__Exercise instructions__:
Across the entries, how many lines have the string "heat" in them? Reply with only a number.

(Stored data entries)

Simulation summary

crystal & space group & case & theory & remark & result \\
\hline
Heusler FeCo2Ge & Fm-3m, #225 & Ir-on-Co substitution, substituted fraction x = 1/16 & PBEsol+DMFT & - & largest lasting moment of a d shell in the paramagnet 2.588 μB; largest instantaneous moment of a d shell 2.773 μB \\
SrCa4Au2 & - & (001) slab, film thickness ~8 Å, plane indexed on the ordered lattice, Mg replacing the outermost Ca atoms & r²SCAN & - & work function 2.8 eV \\
FeCo4Ni4 & I4/mmm & - & r²SCAN & - & density of states within about 0.2 eV of the Fermi level 0.966 states/eV per atom; spin polarisation near the Fermi level -72.02 %; largest spin moment on one atom 2.997 μB \\
NiRh3Al8 & Pm-3m, #221 & - & HSE & doubtful: it includes the strain energy of another functional's geometry & energy of mixing from RhAl2 and NiAl2 in the Fm-3m structure 3.681 meV/atom \\
Co4Zn & I4/m, #87 & - & GGA-PBEsol & - & density of states within about 0.2 eV of the Fermi level 1.131 states/eV per atom; spin polarisation near the Fermi level -66.11 %; largest spin moment on one atom 1.539 μB \\
TiSnSe4 & C2/m, #12 & two-dimensional crystal, 4-layer & vdW-DF-C09 & - & work function 6.0 eV \\
(110)-oriented TiRh8 surface & I4/mmm, #139 & 22.8 Å slab & GGA-PBEsol & - & work function 5.0 eV \\
(100)-oriented Zr3TaN2 surface & Cmcm, #63 & 11.4 Å slab & GGA-PBEsol & - & work function 3.4 eV \\
BaZn3Al4 & P4/mmm, #123 & Ga-on-Al substitution, substituted fraction x = 1/16 & r²SCAN & - & lattice constant a 4.372 Å; lattice constant c 8.453 Å; mean distance from the doped site to its 9 nearest neighbours 2.871 Å; change in volume per atom -0.046 % \\
ordered Hf3Te0.5S0.5 & I222, #23 & - & GGA-PBEsol & - & formation energy -0.6 eV/atom \\
(010)-oriented ZrSSe surface & Pnma, #62 & 3.8 Å slab & HSE & - & computed smallest direct gap 2.427 eV \\
Ta3Mn & Pm-3n, #223 & Nb-on-Ta substitution, substituted fraction x = 1/24 & r2SCAN+rVV10 & - & substitution energy 0.0 eV \\
BaTeSeS & Pmm2 & - & LDA & doubtful: it includes the strain energy of another functional's geometry & energy of mixing from BaTeSe2 and BaTeS2 in the P4mm structure 15.65 meV/atom \\
Sr3AlO & Pm-3m, #221 & - & MACE-MPA-0 (machine-learned potential) & - & shear modulus (Hill average) 29.12 GPa; Young's modulus (Hill average) 69.98 GPa; elastic constant C11 65.58 GPa; elastic constant C12 25.84 GPa; elastic constant C44 37.62 GPa; Poisson's ratio (Hill average) 0.202 \\
(001)-oriented YRuO3 surface & Pnma, #62 & 5.1 Å slab & GGA-PBEsol & - & surface energy 1.7 J/m2 \\
(010)-oriented NbCo6Al5 surface & Cmmm, #65 & 18.3 Å slab & vdW-DF2 & - & density of states within about 0.2 eV of the Fermi level 0.590 states/eV per atom; spin polarisation near the Fermi level 19.15 %; largest spin moment on one atom 0.388 μB \\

First-principles data

behierite (TaBO4)
functional: r2SCAN
gravimetric heat capacity at constant volume (298 K): 0.346 kJ/(kg K)

TiP2S6 (space group Fdd2)
functional: r2SCAN
remark: signs depend on the cell's orientation
EO coefficient r23: 9.55 pm/V
EO coefficient r33: -8.46 pm/V
EO coefficient r42: 6.85 pm/V
EO coefficient r13: 5.61 pm/V
EO coefficient r51: 2.24 pm/V

BaMnTeO6 (space group P312, No. 149)
functional: r2SCAN+U and HSE06
frequency of the most intense IR-active phonon: 471 cm⁻¹
integrated IR intensity (strongest peak): 2855 km/mol
ΣI_IR: 6190 km/mol
max. polar LO freq.: 716 cm⁻¹

PdIr2F9 (space group P321, No. 150)
functional: r2SCAN
Pd-projected mean phonon frequency: 126 cm⁻¹
Ir-projected mean phonon frequency: 188 cm⁻¹
F-projected mean phonon frequency: 320 cm⁻¹

Ba3NiTa2O9 (space group P-3m1), at 600 K
functional: r2SCAN+U
phonon thermal conductivity along the a axis: 3.4 W/m-K
κ_lat (b axis): 3.4 W/m-K
lattice thermal conductivity along [001]: 2.8 W/m-K

beta-BiI
functional: r2SCAN+rVV10
square root of the per-axis mean-square displacement (MSD) of Bi at 298 K: 0.143 Å
square root of the per-axis mean-square displacement (MSD) of I at 298 K: 0.160 Å

Ca3Mo2O7 (space group Cc)
functional: r2SCAN+U
remark: without LO-TO splitting
highest Γ-point phonon frequency: 741 cm⁻¹

Ca2MgAsP (space group Cmc21), electrons
functional: HSE06+SOC
Seebeck coefficient at 900 K and a carrier concentration of 1e+18 cm⁻³: -575 μV K⁻¹
Seebeck coefficient at 900 K and a carrier concentration of 1e+19 cm⁻³: -379 μV K⁻¹
Seebeck coefficient at 900 K and a carrier concentration of 1e+20 cm⁻³: -201 μV K⁻¹
Seebeck coefficient at 900 K and a carrier concentration of 1e+21 cm⁻³: -96 μV K⁻¹

rhombohedral ErOF, temp. 300 K
functional: r2SCAN
median mean free path of heat-carrying phonons: 21 nm
median heat-carrier speed: 2.8 km/s
κ-weighted median phonon relaxation time: 7.4 ps

AgAuS2 (space group C2/m, No. 12)
functional: r2SCAN+rVV10
electronic density of states N(EF) with SO coupling: 0.09 per eV per atom

Zr2FePtSb2 (space group I-42d)
functional: HSE06+SOC
Seebeck tensor component Saa at 900 K without doping: 177 μV K⁻¹
Seebeck tensor component Scc at 900 K without doping: -693 μV K⁻¹

L12 Ni3Sn
functional: r2SCAN
energy below which phonons contribute half of the electrical resistivity at 77 K: 16 meV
We ran PBEsol on hexagonal lanthanum thorium iridium boride (LaThIr6B4) [P6/mmm, hexagonal] (remark: doubtful) and found that its excess enthalpy over a mechanical mixture of P6/mmm ThIr3B2 and P6/mmm LaIr3B2 is -2.621 meV per atom.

First-principles data

SrLaH4 (P4/mmm)
functional: DFT (r2SCAN)
theoretical band-gap energy: 0.00 eV

RbClF2 (P4/mmm, #123)
functional: hybrid DFT (HSE06)
theoretical band-gap energy: 4.50 eV

intermetallic Zr2TiZn3 (R-3m, #166)
functional: DFT (r2SCAN)
theoretical band-gap energy: 0.00 eV

barium titanate (BaTiO3) (I4cm, #108)
functional: hybrid DFT (HSE06)
theoretical band-gap energy: 3.49 eV
experimental value: BaTiO3 (tetragonal, P4mm): band gap = 3.3 eV

sodium barium arsenide (Na4BaAs2) (R-3m, #166), start: r²SCAN
functional: GW (G₀W₀@r²SCAN)
theoretical band-gap energy: 1.64 eV

Rb3Ba3SbAs2 (P-62m)
functional: r²SCAN+rVV10
theoretical band-gap energy: 0.86 eV

rubidium lutetium oxide (RbLuO2) (I-42d, #122)
functional: hybrid DFT (HSE06)
theoretical band-gap energy: 4.39 eV

potassium vanadium tungsten oxide (KVWO6) (P4_1, #76)
functional: hybrid DFT (HSE06)
theoretical band-gap energy: 3.94 eV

DFT results

- amorphous SiO2 with 4.1 OH/nm², reaction phenol → OPh* + H* (by O-H scission, opening one of the surface's Si-O bonds), 1.45 nm² periodic slab model: rev-vdW-DF2//r2SCAN+rVV10 (remark: r2SCAN+rVV10 missed its lab check on barriers; a lower path may exist; one patch of a glass that a learned potential made; the slab has a lower form) transition-state energy referenced to the reactants at infinite separation 0.50 eV
- bare Ru(0001), reaction HfCl4 → HfCl3* + Cl* at a full inhibitor layer of trichloro(propyl)silane (bound by Si(nPr)Cl3 → SiC3H7Cl* + 2 Cl*; 1.3 per nm²), less one molecule per cell,, 1.57 nm² cell: r2SCAN+rVV10 (remark: not checked against measurements; an unconfirmed saddle; the inhibitors move aside, over an unknown barrier) transition-state energy referenced to the reactants at infinite separation -2.86 eV, activation barrier from the adsorbed state 0.14 eV, change in transition-state energy on inhibition, inhibited minus uninhibited, most favourable site on each surface -0.04 eV
- amorphous Si3N4 film surface with NH2 and NH site densities of 4.3 and 4.3 nm⁻², respectively, reaction [C5H7O2]* + MoO2Cl2 → Cl* + [C5H7O2]MoO2Cl at a full inhibitor layer of acetylacetone (enol) (bound by Hacac + NH2* → C5H7O2* + NH3; 3.4 per nm²), 1.16 nm² periodic slab model: optB88-vdW//r2SCAN+rVV10 (remark: not checked against measurements; a higher saddle may lie on the way; its edge-sharing tetrahedra may be unusually reactive; one patch of a glass that a learned potential made; the slab has a lower form) transition-state energy referenced to the reactants at infinite separation 2.34 eV, activation barrier from the adsorbed state 3.34 eV
- pristine W(110), reaction HfCp(NMe2)3 → C11H22HfN3* + H* (by C-H scission; HfCp(NMe2)3 = (cyclopentadienyl)tris(dimethylamido)hafnium) at a full inhibitor layer of (dimethylamino)trimethylsilane (bound by SiMe3(NMe2) → SiC5H14N* + ½ H2; 2.0 per nm²), 1.48 nm² periodic slab model: rev-vdW-DF2//r2SCAN+rVV10 (remark: not checked against measurements; the inhibitors move aside, over an unknown barrier) transition-state energy referenced to the reactants at infinite separation 0.74 eV, activation barrier from the adsorbed state 1.35 eV, change in transition-state energy on inhibition, inhibited minus uninhibited, most favourable site on each surface 3.41 eV, ΔE_rxn (separated reactants → adsorbed products) -0.14 eV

__Reply to the task__:
3